**TO DO**
Copy out the lines of the records below, and only those lines, from the one with "elasticity 68 GPa |" through the one with "0.34 J/m2 |", exactly as they appear.

(Stored data entries)
####
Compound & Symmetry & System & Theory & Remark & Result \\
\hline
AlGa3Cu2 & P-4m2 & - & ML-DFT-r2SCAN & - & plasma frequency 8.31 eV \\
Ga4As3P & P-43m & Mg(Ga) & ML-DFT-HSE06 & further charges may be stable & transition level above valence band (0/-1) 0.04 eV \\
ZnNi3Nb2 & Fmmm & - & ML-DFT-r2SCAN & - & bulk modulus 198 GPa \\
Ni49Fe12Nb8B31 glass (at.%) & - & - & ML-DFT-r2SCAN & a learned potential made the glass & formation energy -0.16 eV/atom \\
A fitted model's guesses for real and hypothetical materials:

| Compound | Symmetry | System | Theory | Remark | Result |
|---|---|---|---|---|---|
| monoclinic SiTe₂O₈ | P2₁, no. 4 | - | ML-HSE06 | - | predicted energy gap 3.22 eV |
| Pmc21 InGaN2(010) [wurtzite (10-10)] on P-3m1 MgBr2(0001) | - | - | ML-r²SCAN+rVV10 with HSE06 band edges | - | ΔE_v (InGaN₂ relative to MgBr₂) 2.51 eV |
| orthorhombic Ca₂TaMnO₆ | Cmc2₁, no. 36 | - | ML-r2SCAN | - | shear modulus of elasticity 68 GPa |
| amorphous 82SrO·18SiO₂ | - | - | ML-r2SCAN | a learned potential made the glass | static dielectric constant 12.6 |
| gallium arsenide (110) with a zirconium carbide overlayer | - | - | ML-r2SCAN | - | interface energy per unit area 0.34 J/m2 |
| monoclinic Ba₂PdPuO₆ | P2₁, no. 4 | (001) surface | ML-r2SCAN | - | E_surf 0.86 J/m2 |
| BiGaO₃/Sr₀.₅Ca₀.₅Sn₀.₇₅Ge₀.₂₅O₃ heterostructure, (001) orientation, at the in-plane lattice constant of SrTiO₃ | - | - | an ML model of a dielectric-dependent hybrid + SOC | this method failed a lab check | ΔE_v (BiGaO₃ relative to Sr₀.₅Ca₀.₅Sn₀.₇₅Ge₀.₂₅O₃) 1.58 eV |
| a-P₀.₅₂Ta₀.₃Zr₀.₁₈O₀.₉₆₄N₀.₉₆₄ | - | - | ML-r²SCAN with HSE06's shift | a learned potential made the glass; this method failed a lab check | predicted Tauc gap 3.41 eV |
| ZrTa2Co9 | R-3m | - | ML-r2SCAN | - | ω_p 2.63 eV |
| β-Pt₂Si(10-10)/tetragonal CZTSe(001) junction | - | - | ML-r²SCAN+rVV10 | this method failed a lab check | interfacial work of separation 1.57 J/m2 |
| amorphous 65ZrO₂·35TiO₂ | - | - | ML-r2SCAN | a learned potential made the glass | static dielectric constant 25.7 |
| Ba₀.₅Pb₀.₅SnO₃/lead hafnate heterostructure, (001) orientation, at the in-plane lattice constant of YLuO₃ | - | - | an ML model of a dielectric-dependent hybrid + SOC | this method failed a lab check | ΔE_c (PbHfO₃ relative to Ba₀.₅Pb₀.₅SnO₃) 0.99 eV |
####
**RESPONSE**
| orthorhombic Ca₂TaMnO₆ | Cmc2₁, no. 36 | - | ML-r2SCAN | - | shear modulus of elasticity 68 GPa |
| amorphous 82SrO·18SiO₂ | - | - | ML-r2SCAN | a learned potential made the glass | static dielectric constant 12.6 |
| gallium arsenide (110) with a zirconium carbide overlayer | - | - | ML-r2SCAN | - | interface energy per unit area 0.34 J/m2 |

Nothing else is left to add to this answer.